Required action
What you return must be an exact copy of the lines in the listing below between the line holding "gas-phase reaction SiH3Me" and the line holding "Ru_i in amorphous", inclusive, and nothing more.
___ Extracted information ___
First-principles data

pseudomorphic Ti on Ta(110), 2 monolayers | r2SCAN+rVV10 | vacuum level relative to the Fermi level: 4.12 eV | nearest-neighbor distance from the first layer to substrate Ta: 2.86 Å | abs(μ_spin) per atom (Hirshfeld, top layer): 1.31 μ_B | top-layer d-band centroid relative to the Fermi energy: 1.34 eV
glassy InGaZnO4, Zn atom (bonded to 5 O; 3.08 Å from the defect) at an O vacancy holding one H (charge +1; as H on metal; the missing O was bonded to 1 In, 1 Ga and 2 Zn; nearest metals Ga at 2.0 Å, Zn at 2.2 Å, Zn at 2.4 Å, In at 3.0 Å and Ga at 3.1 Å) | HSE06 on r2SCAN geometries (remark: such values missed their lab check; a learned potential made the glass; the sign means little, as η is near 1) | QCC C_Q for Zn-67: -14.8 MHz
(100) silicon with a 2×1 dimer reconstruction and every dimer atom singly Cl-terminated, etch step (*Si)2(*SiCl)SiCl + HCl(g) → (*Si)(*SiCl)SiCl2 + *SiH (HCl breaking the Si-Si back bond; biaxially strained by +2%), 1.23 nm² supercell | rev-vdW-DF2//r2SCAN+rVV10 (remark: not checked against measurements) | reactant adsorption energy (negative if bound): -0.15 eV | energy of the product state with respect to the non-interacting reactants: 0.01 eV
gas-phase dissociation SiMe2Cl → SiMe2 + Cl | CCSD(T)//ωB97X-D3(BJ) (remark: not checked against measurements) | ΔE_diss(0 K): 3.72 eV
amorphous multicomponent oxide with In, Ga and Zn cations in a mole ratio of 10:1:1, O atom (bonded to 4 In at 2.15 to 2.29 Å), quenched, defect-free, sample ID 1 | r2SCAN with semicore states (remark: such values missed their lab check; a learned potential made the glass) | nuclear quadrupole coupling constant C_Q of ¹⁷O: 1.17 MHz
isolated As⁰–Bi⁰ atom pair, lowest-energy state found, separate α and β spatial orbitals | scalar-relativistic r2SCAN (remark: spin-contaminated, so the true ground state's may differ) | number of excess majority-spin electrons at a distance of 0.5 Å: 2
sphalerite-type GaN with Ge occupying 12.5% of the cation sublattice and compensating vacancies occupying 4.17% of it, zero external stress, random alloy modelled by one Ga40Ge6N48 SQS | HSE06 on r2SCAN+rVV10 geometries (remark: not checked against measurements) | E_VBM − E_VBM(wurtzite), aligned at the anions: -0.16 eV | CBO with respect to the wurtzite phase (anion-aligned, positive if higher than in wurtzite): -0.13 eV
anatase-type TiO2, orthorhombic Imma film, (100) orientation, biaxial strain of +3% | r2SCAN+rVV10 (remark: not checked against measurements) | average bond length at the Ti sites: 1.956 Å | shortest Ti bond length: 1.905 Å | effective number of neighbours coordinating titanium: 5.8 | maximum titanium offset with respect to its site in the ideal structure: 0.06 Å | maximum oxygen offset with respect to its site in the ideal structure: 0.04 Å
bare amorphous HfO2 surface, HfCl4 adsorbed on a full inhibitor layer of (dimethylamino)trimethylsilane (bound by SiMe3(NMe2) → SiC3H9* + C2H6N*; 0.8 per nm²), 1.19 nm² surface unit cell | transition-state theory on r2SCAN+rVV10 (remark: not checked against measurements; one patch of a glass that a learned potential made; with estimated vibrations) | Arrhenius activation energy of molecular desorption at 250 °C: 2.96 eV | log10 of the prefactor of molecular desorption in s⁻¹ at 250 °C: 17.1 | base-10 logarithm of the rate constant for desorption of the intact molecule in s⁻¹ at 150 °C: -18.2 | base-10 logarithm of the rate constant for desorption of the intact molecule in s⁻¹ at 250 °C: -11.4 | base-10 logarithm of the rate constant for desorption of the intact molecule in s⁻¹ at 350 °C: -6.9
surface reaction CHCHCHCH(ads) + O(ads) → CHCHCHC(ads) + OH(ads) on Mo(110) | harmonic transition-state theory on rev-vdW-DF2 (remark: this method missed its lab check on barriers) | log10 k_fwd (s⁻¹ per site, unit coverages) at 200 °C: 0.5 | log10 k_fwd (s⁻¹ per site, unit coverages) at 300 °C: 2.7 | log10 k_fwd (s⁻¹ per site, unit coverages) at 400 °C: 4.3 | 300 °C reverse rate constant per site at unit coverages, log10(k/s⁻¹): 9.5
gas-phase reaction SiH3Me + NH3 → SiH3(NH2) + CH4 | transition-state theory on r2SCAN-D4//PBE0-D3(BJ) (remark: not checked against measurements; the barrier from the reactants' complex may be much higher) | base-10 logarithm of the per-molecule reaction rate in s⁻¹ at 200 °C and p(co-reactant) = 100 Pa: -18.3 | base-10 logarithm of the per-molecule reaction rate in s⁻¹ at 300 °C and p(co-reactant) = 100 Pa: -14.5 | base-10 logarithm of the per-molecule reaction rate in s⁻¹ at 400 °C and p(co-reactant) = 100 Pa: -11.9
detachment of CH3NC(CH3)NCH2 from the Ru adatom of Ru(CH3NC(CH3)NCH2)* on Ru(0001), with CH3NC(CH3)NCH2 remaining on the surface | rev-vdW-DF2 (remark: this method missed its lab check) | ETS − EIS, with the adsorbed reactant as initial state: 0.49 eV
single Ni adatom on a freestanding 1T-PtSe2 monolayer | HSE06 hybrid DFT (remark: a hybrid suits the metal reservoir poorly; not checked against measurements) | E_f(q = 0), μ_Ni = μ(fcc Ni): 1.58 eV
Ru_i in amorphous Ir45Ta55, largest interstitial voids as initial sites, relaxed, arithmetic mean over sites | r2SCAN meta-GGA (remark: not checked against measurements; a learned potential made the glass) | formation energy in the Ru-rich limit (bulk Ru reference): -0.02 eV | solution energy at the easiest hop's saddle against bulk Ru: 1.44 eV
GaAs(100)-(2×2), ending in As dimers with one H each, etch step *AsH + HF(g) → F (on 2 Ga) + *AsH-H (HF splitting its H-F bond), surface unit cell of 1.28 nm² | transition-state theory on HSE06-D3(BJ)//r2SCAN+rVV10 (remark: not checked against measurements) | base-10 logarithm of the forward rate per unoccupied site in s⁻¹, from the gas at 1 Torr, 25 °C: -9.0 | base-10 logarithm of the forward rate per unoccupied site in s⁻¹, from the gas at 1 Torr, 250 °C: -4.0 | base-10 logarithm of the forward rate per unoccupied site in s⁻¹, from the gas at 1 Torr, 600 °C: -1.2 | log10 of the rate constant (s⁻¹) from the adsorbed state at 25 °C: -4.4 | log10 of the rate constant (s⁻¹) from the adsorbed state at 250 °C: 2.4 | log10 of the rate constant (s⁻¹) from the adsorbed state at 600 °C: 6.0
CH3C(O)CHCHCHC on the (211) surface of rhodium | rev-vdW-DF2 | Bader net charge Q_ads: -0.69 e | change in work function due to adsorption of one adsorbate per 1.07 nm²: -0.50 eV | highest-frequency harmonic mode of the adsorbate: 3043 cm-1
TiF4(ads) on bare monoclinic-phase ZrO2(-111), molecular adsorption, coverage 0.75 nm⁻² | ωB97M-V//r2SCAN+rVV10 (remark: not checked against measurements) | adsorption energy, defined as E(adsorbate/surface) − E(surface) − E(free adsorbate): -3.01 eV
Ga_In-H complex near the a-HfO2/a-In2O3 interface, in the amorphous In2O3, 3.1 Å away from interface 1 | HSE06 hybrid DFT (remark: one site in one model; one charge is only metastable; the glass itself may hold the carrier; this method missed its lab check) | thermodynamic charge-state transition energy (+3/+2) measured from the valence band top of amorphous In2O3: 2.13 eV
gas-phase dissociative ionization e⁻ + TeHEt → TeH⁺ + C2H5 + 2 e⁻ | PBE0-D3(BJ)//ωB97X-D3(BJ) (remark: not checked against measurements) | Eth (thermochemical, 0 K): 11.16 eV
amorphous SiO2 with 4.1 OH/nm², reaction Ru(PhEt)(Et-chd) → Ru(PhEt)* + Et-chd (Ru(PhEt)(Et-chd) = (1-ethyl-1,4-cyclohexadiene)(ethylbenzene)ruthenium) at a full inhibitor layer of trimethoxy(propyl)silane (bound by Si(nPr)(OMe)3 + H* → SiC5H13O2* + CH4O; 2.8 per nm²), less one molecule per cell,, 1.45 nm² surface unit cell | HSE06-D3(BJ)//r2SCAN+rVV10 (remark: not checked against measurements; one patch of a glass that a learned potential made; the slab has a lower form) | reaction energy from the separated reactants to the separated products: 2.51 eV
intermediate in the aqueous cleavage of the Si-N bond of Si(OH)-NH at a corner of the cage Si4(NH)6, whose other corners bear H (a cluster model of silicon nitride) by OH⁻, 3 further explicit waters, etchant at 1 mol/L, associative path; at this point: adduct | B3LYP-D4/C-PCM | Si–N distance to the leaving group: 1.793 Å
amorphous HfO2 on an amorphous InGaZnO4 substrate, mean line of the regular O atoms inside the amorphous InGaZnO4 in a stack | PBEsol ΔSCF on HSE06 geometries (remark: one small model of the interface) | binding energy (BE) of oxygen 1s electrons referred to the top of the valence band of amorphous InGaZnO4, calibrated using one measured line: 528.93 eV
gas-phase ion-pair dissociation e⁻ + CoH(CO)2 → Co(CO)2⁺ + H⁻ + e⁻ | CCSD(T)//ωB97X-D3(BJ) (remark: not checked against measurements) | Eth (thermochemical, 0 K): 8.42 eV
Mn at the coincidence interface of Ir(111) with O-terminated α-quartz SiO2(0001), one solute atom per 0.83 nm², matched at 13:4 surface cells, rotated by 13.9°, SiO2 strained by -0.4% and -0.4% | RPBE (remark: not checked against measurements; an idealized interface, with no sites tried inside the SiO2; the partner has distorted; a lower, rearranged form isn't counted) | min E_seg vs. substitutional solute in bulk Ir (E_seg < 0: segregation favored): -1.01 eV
___
___ Extracted information ___
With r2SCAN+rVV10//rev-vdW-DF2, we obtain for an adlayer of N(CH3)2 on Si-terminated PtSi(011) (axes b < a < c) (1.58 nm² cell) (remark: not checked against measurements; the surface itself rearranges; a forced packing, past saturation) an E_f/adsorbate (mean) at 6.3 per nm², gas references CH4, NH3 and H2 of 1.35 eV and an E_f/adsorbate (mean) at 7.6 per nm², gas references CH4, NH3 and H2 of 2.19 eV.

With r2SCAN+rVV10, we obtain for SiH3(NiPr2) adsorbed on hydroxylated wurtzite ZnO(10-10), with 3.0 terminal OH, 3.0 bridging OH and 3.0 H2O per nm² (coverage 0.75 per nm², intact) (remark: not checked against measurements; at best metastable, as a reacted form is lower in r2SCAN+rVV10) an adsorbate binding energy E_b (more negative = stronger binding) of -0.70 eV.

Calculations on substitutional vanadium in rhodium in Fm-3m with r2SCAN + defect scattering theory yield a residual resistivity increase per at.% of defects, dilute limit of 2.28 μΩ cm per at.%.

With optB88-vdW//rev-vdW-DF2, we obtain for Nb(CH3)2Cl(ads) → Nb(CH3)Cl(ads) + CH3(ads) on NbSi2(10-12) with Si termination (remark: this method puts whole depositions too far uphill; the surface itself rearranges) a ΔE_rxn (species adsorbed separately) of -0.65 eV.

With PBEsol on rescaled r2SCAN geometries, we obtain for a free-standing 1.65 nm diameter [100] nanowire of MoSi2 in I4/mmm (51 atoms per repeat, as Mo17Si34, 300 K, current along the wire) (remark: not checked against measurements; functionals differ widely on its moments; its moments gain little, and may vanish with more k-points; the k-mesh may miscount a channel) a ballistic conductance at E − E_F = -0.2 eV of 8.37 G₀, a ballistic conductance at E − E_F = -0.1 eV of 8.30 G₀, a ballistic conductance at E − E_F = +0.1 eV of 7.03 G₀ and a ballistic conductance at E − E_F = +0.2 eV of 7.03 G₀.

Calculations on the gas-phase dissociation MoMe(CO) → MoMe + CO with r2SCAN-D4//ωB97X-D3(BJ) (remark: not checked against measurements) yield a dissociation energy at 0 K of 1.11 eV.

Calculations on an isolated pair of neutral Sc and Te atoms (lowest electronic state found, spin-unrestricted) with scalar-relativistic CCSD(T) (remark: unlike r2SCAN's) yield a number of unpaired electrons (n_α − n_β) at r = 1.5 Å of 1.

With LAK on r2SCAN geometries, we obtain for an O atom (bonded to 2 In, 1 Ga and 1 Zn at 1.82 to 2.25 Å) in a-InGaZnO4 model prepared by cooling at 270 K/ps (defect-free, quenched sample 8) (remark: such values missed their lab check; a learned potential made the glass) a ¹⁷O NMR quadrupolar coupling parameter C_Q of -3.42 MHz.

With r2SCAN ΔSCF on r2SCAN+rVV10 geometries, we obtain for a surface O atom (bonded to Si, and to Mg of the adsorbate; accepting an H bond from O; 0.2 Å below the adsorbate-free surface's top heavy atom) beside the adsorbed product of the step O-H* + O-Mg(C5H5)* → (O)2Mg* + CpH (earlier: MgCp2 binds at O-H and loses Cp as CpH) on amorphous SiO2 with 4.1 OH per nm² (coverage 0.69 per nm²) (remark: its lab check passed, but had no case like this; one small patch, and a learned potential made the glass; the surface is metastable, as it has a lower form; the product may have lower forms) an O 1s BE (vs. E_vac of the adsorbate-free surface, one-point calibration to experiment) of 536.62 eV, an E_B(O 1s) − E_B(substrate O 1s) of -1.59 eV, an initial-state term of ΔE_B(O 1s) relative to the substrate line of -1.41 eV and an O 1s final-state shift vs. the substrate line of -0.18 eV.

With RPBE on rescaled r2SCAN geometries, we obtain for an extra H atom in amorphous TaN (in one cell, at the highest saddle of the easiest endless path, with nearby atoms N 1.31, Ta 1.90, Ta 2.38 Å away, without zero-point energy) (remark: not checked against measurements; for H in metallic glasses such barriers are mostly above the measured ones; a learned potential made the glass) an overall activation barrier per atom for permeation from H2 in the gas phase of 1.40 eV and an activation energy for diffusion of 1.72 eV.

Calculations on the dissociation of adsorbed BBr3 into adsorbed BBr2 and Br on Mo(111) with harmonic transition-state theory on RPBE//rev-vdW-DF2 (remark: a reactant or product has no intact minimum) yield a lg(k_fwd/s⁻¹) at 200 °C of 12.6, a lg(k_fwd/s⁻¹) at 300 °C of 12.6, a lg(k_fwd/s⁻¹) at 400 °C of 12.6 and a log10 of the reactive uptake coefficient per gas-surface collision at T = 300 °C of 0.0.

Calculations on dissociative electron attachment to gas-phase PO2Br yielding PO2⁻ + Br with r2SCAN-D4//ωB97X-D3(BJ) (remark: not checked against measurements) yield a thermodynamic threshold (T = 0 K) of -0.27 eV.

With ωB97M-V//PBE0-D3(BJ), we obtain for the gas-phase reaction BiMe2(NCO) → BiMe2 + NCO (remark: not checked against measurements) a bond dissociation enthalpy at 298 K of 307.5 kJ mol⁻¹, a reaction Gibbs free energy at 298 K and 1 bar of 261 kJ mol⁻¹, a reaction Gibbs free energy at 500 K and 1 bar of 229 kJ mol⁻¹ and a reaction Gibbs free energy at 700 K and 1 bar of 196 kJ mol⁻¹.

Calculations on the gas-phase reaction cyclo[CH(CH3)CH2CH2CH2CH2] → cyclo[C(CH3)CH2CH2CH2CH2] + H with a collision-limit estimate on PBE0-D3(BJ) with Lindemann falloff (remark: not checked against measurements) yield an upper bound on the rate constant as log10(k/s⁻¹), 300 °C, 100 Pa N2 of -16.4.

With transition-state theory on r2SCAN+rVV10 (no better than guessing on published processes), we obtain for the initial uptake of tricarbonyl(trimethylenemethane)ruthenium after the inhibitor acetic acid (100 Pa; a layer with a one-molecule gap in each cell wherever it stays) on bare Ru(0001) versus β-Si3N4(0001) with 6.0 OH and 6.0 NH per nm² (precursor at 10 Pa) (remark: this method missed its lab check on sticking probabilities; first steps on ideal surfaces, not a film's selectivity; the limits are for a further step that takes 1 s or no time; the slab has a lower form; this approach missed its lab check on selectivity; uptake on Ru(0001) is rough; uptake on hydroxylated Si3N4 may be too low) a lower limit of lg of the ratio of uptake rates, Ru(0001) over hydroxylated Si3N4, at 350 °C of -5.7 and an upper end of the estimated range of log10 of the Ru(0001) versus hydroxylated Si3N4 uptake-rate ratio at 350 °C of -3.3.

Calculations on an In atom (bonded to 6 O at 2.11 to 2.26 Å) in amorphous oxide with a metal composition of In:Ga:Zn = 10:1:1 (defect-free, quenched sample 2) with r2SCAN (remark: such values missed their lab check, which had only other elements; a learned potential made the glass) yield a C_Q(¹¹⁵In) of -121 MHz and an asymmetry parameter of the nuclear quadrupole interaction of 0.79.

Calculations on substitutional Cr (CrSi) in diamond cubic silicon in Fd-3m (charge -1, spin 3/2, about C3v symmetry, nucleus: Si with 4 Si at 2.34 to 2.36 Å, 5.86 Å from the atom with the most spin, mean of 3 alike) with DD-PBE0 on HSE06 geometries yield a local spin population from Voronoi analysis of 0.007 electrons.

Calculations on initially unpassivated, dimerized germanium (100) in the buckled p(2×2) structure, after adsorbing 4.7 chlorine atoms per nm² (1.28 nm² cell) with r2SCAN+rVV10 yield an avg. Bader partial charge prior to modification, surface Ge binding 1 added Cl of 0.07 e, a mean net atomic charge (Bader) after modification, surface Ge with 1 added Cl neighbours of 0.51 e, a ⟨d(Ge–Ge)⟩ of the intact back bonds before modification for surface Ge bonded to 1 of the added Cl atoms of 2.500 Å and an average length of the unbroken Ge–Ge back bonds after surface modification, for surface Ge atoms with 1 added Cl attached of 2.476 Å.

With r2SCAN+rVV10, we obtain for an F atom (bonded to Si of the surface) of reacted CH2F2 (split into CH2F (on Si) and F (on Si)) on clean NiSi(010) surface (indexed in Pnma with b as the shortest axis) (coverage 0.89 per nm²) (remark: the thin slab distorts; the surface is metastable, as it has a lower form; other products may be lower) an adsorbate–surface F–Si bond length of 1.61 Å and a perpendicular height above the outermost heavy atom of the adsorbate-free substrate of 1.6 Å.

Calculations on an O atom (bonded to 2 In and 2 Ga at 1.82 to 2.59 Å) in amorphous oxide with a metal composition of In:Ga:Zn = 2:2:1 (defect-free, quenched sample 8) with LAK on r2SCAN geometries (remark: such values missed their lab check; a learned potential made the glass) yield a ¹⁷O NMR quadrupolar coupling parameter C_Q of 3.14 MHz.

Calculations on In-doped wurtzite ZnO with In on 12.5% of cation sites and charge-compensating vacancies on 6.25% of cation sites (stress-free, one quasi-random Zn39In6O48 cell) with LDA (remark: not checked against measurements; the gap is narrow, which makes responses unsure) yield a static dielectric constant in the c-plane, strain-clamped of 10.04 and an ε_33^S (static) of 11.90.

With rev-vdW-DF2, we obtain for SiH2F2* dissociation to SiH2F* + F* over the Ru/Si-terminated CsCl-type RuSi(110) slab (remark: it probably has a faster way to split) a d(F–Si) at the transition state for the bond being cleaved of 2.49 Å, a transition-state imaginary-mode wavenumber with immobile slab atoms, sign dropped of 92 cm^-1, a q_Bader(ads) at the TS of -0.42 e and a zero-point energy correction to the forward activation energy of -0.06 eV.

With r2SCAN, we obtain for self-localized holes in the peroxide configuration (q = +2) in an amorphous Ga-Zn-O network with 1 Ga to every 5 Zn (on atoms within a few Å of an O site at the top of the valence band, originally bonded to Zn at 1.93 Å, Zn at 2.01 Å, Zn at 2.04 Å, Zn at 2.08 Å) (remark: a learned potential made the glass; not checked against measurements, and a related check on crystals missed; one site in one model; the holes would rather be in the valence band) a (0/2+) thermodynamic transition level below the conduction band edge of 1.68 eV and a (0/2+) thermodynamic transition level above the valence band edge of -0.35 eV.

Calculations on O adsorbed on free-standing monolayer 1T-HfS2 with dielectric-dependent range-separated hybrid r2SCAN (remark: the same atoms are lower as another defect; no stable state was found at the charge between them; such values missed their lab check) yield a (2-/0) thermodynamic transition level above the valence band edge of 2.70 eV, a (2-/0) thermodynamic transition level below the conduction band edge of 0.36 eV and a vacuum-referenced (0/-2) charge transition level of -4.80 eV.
___
Solution to the exercise
gas-phase reaction SiH3Me + NH3 → SiH3(NH2) + CH4 | transition-state theory on r2SCAN-D4//PBE0-D3(BJ) (remark: not checked against measurements; the barrier from the reactants' complex may be much higher) | base-10 logarithm of the per-molecule reaction rate in s⁻¹ at 200 °C and p(co-reactant) = 100 Pa: -18.3 | base-10 logarithm of the per-molecule reaction rate in s⁻¹ at 300 °C and p(co-reactant) = 100 Pa: -14.5 | base-10 logarithm of the per-molecule reaction rate in s⁻¹ at 400 °C and p(co-reactant) = 100 Pa: -11.9
detachment of CH3NC(CH3)NCH2 from the Ru adatom of Ru(CH3NC(CH3)NCH2)* on Ru(0001), with CH3NC(CH3)NCH2 remaining on the surface | rev-vdW-DF2 (remark: this method missed its lab check) | ETS − EIS, with the adsorbed reactant as initial state: 0.49 eV
single Ni adatom on a freestanding 1T-PtSe2 monolayer | HSE06 hybrid DFT (remark: a hybrid suits the metal reservoir poorly; not checked against measurements) | E_f(q = 0), μ_Ni = μ(fcc Ni): 1.58 eV
Ru_i in amorphous Ir45Ta55, largest interstitial voids as initial sites, relaxed, arithmetic mean over sites | r2SCAN meta-GGA (remark: not checked against measurements; a learned potential made the glass) | formation energy in the Ru-rich limit (bulk Ru reference): -0.02 eV | solution energy at the easiest hop's saddle against bulk Ru: 1.44 eV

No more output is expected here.